• [WORK REQUEST]
Which lines of the data below contain "Cmcm"? Please show them all.

═══ SUPPLIED MATERIAL ═══

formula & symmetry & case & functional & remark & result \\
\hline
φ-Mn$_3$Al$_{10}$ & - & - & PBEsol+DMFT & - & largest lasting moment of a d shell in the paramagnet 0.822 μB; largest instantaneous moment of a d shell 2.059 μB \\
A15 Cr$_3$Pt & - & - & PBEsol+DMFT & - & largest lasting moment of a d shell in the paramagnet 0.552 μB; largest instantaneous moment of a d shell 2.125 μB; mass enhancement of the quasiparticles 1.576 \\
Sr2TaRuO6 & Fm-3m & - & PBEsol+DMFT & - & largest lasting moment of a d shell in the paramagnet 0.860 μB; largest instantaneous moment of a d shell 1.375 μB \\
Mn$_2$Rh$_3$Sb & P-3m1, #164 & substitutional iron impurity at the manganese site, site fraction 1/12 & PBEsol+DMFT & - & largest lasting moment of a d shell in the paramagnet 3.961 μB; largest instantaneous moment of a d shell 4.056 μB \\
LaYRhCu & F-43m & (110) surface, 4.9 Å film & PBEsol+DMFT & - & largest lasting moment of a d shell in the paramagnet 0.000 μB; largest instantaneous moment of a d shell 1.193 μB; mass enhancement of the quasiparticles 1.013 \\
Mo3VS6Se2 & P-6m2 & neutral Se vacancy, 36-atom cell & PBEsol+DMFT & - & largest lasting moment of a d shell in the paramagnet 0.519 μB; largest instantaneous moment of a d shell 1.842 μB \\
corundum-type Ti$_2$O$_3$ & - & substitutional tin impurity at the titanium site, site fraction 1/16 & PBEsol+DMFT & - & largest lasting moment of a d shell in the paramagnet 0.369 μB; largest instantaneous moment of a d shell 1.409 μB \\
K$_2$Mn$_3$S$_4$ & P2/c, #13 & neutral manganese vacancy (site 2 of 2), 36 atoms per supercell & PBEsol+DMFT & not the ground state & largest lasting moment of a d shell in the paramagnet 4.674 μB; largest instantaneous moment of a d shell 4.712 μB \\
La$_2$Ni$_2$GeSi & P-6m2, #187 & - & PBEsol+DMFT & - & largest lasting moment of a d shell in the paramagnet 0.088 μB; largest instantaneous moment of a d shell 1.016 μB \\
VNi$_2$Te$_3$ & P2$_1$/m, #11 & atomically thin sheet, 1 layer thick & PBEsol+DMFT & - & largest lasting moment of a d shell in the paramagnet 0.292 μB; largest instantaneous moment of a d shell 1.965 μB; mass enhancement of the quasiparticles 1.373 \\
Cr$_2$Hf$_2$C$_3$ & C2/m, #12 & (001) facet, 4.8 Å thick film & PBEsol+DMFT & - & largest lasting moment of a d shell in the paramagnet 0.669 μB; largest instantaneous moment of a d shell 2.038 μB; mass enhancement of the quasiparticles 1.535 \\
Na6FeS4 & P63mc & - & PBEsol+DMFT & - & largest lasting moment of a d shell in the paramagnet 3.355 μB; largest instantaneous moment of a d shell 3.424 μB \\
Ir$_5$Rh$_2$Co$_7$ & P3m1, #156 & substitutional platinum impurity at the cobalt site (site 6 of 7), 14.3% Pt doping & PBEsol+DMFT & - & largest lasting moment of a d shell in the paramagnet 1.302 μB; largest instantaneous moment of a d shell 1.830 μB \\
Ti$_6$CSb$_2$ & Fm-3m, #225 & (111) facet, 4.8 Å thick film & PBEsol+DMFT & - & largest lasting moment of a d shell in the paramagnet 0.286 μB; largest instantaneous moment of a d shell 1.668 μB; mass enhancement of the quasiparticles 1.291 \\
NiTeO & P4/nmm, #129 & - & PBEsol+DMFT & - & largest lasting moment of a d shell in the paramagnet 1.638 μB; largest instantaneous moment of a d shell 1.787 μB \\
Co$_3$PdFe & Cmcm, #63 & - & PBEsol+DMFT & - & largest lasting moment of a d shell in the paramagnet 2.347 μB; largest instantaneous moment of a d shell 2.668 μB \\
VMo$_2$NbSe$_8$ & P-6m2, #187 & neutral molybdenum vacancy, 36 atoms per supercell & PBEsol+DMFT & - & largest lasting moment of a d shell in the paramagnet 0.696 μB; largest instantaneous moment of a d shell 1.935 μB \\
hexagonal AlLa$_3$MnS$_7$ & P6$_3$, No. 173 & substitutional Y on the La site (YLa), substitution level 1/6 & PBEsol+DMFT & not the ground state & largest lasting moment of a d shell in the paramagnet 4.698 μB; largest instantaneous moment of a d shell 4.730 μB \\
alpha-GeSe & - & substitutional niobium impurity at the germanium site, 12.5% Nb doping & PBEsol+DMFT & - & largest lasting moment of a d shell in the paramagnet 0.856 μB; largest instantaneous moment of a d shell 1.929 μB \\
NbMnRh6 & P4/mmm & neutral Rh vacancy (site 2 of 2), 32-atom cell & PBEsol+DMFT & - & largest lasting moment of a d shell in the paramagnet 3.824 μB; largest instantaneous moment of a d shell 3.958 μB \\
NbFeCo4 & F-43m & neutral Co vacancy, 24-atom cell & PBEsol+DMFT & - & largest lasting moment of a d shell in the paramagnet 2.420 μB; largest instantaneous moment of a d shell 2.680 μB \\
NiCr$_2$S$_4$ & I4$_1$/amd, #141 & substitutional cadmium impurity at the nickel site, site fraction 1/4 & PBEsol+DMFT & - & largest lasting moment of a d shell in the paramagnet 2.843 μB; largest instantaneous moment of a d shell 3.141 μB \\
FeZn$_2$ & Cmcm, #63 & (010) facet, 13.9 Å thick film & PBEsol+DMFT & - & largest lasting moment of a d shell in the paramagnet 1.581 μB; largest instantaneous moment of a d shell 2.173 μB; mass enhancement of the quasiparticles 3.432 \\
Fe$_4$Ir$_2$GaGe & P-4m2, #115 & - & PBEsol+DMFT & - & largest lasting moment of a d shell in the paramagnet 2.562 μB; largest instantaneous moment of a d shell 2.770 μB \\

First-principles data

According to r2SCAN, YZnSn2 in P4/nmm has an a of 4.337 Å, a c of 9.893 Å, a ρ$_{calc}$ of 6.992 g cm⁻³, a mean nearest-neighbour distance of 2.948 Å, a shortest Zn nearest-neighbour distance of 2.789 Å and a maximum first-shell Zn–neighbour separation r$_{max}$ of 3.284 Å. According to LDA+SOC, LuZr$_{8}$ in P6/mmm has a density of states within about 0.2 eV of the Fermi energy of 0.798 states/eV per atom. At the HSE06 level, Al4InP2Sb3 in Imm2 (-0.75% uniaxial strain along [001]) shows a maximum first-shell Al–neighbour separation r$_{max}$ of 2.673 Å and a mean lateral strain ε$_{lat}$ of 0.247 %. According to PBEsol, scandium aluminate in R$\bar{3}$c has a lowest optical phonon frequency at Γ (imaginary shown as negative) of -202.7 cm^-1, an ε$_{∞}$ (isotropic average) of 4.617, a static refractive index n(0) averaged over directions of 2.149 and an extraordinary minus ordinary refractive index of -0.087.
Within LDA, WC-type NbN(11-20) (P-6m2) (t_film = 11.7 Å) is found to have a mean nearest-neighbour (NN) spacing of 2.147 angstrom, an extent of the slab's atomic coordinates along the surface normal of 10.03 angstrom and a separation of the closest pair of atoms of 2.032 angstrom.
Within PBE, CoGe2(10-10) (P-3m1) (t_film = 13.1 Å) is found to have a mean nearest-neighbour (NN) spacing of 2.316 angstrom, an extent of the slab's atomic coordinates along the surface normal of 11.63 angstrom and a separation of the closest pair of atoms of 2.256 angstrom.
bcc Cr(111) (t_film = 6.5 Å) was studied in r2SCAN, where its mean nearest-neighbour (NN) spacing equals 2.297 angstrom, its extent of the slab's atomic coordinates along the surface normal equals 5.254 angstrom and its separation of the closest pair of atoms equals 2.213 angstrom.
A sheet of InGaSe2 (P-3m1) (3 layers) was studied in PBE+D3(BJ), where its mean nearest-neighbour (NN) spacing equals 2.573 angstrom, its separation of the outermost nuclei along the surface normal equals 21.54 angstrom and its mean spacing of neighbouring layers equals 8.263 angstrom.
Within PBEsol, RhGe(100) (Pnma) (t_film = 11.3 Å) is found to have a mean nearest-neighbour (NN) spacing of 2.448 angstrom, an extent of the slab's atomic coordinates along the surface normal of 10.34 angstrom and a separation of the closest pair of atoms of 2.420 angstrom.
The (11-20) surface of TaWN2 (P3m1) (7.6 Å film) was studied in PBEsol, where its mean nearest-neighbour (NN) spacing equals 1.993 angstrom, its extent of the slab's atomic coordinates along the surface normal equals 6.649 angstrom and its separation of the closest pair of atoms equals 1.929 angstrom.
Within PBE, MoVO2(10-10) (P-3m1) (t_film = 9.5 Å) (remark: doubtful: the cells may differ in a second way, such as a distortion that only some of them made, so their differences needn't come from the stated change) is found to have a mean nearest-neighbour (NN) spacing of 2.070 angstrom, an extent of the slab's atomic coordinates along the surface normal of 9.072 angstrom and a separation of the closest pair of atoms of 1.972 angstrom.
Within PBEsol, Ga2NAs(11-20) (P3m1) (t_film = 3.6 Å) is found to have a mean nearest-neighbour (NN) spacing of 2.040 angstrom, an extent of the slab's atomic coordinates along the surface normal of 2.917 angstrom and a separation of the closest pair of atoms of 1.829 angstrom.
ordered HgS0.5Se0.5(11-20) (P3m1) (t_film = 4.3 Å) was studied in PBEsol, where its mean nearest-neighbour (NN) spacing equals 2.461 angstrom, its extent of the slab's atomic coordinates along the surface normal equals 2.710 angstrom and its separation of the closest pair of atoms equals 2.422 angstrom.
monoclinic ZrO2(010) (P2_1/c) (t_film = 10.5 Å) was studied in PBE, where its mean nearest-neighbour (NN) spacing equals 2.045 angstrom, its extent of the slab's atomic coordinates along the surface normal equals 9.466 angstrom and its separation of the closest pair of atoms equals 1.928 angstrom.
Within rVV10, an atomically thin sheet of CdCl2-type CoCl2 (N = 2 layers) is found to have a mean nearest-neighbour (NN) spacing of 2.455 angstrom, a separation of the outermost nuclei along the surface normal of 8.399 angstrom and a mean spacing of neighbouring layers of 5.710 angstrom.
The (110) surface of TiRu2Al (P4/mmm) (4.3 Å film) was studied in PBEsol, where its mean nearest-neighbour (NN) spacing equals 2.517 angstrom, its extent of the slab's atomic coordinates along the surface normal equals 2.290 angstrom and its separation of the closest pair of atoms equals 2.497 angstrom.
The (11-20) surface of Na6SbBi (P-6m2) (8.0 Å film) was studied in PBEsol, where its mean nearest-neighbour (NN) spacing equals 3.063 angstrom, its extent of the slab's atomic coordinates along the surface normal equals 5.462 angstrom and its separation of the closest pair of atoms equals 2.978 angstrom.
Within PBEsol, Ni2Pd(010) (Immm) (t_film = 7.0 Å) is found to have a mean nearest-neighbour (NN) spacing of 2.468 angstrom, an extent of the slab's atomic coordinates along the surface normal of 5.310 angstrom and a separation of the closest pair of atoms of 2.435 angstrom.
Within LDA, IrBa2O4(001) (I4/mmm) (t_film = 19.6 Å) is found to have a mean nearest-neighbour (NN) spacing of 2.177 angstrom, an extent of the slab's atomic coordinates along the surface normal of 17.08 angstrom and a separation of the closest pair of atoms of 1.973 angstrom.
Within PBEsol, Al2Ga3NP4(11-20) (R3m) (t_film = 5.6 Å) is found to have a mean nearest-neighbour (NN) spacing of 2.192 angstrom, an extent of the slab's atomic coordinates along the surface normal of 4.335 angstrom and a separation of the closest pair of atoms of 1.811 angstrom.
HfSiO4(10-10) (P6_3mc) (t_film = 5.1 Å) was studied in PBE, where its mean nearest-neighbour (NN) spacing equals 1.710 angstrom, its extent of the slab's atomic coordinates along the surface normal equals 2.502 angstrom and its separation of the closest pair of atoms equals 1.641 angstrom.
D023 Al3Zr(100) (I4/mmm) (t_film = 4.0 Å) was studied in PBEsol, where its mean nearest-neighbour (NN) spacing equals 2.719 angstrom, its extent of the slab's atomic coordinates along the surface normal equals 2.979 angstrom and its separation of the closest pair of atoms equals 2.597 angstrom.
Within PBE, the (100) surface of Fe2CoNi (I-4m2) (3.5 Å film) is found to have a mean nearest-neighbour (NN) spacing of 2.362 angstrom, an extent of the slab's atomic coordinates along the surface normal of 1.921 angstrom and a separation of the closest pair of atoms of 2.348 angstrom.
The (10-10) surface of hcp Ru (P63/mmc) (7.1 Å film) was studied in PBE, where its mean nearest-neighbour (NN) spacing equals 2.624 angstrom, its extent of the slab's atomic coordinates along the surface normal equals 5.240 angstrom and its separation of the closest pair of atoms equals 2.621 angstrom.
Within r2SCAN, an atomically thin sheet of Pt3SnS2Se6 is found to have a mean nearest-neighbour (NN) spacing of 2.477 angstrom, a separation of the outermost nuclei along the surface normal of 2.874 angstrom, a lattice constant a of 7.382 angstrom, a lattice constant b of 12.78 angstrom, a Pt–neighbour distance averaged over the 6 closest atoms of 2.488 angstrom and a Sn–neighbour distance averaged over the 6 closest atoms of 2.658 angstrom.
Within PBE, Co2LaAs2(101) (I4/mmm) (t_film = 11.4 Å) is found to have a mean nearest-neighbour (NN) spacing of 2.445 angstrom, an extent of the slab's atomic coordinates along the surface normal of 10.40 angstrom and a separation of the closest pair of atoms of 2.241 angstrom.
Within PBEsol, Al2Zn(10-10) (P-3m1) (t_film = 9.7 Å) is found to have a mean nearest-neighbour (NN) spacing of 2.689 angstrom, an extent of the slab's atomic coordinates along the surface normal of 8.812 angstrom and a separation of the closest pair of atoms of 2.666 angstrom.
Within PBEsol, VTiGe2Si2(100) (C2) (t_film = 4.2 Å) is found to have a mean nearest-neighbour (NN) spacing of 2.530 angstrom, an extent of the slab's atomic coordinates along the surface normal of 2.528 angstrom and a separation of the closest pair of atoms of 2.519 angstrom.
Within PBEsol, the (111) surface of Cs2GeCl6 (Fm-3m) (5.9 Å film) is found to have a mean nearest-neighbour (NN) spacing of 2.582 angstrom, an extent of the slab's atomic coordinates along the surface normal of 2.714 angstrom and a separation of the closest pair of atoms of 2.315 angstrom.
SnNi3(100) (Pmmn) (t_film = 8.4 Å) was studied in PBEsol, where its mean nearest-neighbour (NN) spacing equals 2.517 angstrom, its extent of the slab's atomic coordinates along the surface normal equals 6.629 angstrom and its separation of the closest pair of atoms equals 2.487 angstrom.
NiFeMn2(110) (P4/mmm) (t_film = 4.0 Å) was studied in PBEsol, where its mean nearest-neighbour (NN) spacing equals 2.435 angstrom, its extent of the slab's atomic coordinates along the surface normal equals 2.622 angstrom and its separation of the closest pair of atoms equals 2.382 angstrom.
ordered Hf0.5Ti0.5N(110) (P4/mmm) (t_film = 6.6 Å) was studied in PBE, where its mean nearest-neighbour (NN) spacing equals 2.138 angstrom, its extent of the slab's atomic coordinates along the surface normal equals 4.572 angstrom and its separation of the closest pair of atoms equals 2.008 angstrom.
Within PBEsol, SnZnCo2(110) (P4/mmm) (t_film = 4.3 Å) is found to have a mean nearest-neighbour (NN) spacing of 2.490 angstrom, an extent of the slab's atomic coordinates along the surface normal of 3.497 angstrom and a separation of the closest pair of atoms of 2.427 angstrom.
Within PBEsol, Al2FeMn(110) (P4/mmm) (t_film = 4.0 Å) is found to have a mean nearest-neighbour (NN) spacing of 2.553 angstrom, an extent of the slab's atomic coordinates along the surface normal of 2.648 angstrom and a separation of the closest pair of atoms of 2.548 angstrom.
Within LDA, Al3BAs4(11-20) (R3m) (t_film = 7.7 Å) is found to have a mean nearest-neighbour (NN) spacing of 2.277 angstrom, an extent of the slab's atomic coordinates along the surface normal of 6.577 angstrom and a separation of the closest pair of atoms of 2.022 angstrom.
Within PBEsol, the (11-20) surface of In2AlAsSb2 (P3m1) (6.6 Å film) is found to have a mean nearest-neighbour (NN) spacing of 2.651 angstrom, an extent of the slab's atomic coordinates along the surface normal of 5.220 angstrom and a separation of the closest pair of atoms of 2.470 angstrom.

═══

• [EXERCISE RESPONSE]
Co$_3$PdFe & Cmcm, #63 & - & PBEsol+DMFT & - & largest lasting moment of a d shell in the paramagnet 2.347 μB; largest instantaneous moment of a d shell 2.668 μB \\
FeZn$_2$ & Cmcm, #63 & (010) facet, 13.9 Å thick film & PBEsol+DMFT & - & largest lasting moment of a d shell in the paramagnet 1.581 μB; largest instantaneous moment of a d shell 2.173 μB; mass enhancement of the quasiparticles 3.432 \\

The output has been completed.